- _What is needed_
How do the records below read from their first line through the line containing "cm⁻³: 704 μV K⁻¹"? Write those lines out exactly.
◇ ◇ ◇ ◇ ◇ ◇ ◇
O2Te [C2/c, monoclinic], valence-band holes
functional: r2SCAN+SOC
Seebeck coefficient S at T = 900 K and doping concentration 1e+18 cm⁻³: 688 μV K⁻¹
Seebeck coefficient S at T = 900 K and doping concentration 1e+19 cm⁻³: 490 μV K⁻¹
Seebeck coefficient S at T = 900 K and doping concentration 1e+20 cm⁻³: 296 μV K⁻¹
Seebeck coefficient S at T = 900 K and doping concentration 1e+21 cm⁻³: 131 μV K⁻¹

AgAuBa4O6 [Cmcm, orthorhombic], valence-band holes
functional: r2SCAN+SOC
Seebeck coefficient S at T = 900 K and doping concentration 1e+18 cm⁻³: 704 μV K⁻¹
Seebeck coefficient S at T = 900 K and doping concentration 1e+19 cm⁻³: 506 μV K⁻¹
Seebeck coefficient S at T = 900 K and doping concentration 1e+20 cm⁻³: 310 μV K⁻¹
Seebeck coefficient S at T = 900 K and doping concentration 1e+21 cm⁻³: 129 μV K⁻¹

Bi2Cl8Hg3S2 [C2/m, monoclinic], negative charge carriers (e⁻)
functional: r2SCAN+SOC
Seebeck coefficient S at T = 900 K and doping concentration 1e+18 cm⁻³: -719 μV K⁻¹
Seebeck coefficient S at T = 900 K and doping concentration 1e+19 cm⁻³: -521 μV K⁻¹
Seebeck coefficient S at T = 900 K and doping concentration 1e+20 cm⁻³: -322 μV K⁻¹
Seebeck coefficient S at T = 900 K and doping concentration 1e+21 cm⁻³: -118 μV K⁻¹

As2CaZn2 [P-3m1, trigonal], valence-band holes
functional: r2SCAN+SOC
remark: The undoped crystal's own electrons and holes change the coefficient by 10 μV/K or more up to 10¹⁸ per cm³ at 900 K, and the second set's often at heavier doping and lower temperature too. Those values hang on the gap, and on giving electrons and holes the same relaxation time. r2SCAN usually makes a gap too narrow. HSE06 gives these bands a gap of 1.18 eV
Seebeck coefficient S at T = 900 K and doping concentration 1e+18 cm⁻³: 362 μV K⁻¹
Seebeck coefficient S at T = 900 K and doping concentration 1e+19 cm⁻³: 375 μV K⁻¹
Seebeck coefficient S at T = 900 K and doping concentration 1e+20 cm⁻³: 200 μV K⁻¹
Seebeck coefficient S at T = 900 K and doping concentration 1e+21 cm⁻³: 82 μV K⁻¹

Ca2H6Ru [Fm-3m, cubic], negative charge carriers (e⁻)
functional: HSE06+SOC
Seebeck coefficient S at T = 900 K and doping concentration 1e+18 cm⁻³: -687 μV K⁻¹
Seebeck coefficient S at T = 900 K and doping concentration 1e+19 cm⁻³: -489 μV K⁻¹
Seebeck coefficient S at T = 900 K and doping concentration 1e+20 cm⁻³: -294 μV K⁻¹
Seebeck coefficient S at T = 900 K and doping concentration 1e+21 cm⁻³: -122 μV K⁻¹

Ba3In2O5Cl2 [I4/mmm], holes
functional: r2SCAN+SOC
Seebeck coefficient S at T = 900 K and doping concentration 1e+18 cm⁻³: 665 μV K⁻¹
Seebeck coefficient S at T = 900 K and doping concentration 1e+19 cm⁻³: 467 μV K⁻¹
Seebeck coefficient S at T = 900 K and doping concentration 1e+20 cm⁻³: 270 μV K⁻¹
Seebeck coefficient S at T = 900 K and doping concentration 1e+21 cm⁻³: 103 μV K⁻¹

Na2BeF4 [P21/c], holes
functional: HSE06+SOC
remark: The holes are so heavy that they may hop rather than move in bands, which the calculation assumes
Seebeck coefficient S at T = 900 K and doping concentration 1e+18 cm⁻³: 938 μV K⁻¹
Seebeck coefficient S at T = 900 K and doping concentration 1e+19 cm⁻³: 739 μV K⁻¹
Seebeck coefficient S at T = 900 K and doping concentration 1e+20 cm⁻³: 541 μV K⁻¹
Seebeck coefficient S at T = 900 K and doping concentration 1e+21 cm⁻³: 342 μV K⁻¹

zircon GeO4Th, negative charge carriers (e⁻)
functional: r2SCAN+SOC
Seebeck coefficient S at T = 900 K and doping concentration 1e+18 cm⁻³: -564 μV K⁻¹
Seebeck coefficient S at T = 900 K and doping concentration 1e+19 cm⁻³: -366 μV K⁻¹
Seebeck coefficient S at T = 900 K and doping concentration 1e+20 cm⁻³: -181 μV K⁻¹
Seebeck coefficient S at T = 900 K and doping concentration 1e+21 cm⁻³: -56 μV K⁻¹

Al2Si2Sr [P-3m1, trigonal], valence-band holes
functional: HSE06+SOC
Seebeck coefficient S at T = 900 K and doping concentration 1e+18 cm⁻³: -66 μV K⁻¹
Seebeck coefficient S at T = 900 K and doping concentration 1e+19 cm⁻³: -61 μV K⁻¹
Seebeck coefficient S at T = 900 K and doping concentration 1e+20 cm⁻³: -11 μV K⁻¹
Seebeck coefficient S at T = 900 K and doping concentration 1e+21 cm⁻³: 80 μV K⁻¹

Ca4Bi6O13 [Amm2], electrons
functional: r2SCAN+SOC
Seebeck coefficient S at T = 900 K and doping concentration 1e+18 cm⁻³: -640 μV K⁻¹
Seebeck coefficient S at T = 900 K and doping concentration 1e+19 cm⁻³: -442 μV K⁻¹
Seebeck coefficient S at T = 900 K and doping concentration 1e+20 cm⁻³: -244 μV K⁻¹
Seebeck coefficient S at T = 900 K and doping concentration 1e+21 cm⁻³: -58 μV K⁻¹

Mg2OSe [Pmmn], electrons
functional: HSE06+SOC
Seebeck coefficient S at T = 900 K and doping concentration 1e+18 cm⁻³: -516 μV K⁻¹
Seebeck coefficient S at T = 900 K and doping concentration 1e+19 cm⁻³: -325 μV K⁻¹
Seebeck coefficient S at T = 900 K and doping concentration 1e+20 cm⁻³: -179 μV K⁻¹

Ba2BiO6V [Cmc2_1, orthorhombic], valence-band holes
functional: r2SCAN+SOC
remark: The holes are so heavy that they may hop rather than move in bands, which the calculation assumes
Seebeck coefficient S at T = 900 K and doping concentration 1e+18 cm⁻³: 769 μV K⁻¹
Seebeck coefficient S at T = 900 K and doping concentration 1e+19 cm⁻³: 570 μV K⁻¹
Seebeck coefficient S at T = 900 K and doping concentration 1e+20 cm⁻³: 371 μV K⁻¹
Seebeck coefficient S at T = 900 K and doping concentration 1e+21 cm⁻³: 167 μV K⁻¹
◇ ◇ ◇ ◇ ◇ ◇ ◇
- _Answer_
O2Te [C2/c, monoclinic], valence-band holes
functional: r2SCAN+SOC
Seebeck coefficient S at T = 900 K and doping concentration 1e+18 cm⁻³: 688 μV K⁻¹
Seebeck coefficient S at T = 900 K and doping concentration 1e+19 cm⁻³: 490 μV K⁻¹
Seebeck coefficient S at T = 900 K and doping concentration 1e+20 cm⁻³: 296 μV K⁻¹
Seebeck coefficient S at T = 900 K and doping concentration 1e+21 cm⁻³: 131 μV K⁻¹

AgAuBa4O6 [Cmcm, orthorhombic], valence-band holes
functional: r2SCAN+SOC
Seebeck coefficient S at T = 900 K and doping concentration 1e+18 cm⁻³: 704 μV K⁻¹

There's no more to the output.